Repeat every entry exactly as it appears.

Stored data:
- - - - - - -

First-principles data

## TiFe4Zn (space group F-43m), +0.8% biaxial strain in the (110) plane
GGA-PBEsol results
remark: doubtful
magnetic moment per atom: 0.95 μ_B/atom

## trinickel silicide (Ni₃Si) (space group Fm-3m, no. 225), cell parameters taken from Mn₃Si
r²SCAN results
magnetic moment per atom: 0.00 μ_B/atom

## TiAu₂ (space group I4/mmm, no. 139), +2.4% shear deformation between [100] and [001]
r²SCAN results
magnetic moment per atom: 0.19 μ_B/atom

## Ti3Cu4 (space group I4/mmm), +1.5% uniaxial strain along [110], other dimensions held
SOGGA results
magnetic moment per atom: 0.05 μ_B/atom

## Mn3MoO6 (space group R-3)
HSEsol results
magnetic moment per atom: 1.50 μ_B/atom

## MnNi₆Sn (space group P4/mmm, no. 123)
r²SCAN results
magnetic moment per atom: 0.79 μ_B/atom

## Rb₃NiO₂ (space group P4₂/mnm, no. 136), ferromagnetic
HSE results
magnetic moment per atom: 0.17 μ_B/atom

## ZrMnGaC (space group P-6m2, no. 187)
GGA-PBEsol results
magnetic moment per atom: 0.32 μ_B/atom

## ScTi2AlO6 (space group R3)
HSE results
magnetic moment per atom: 0.20 μ_B/atom

## Sc₂MnNi₂ (space group Immm, no. 71)
DFT-LDA results
remark: not the ground state
magnetic moment per atom: 0.66 μ_B/atom

## MgIr₂CoC (space group P4/mmm, no. 123)
DFT-LDA results
magnetic moment per atom: 0.00 μ_B/atom

## La2Fe2O3S2 (space group I4/mmm), +2.4% uniaxial strain along [110]
v2-sregTM results
magnetic moment per atom: 0.86 μ_B/atom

- - - - - - -

## The completed task
First-principles data

## TiFe4Zn (space group F-43m), +0.8% biaxial strain in the (110) plane
GGA-PBEsol results
remark: doubtful
magnetic moment per atom: 0.95 μ_B/atom

## trinickel silicide (Ni₃Si) (space group Fm-3m, no. 225), cell parameters taken from Mn₃Si
r²SCAN results
magnetic moment per atom: 0.00 μ_B/atom

## TiAu₂ (space group I4/mmm, no. 139), +2.4% shear deformation between [100] and [001]
r²SCAN results
magnetic moment per atom: 0.19 μ_B/atom

## Ti3Cu4 (space group I4/mmm), +1.5% uniaxial strain along [110], other dimensions held
SOGGA results
magnetic moment per atom: 0.05 μ_B/atom

## Mn3MoO6 (space group R-3)
HSEsol results
magnetic moment per atom: 1.50 μ_B/atom

## MnNi₆Sn (space group P4/mmm, no. 123)
r²SCAN results
magnetic moment per atom: 0.79 μ_B/atom

## Rb₃NiO₂ (space group P4₂/mnm, no. 136), ferromagnetic
HSE results
magnetic moment per atom: 0.17 μ_B/atom

## ZrMnGaC (space group P-6m2, no. 187)
GGA-PBEsol results
magnetic moment per atom: 0.32 μ_B/atom

## ScTi2AlO6 (space group R3)
HSE results
magnetic moment per atom: 0.20 μ_B/atom

## Sc₂MnNi₂ (space group Immm, no. 71)
DFT-LDA results
remark: not the ground state
magnetic moment per atom: 0.66 μ_B/atom

## MgIr₂CoC (space group P4/mmm, no. 123)
DFT-LDA results
magnetic moment per atom: 0.00 μ_B/atom

## La2Fe2O3S2 (space group I4/mmm), +2.4% uniaxial strain along [110]
v2-sregTM results
magnetic moment per atom: 0.86 μ_B/atom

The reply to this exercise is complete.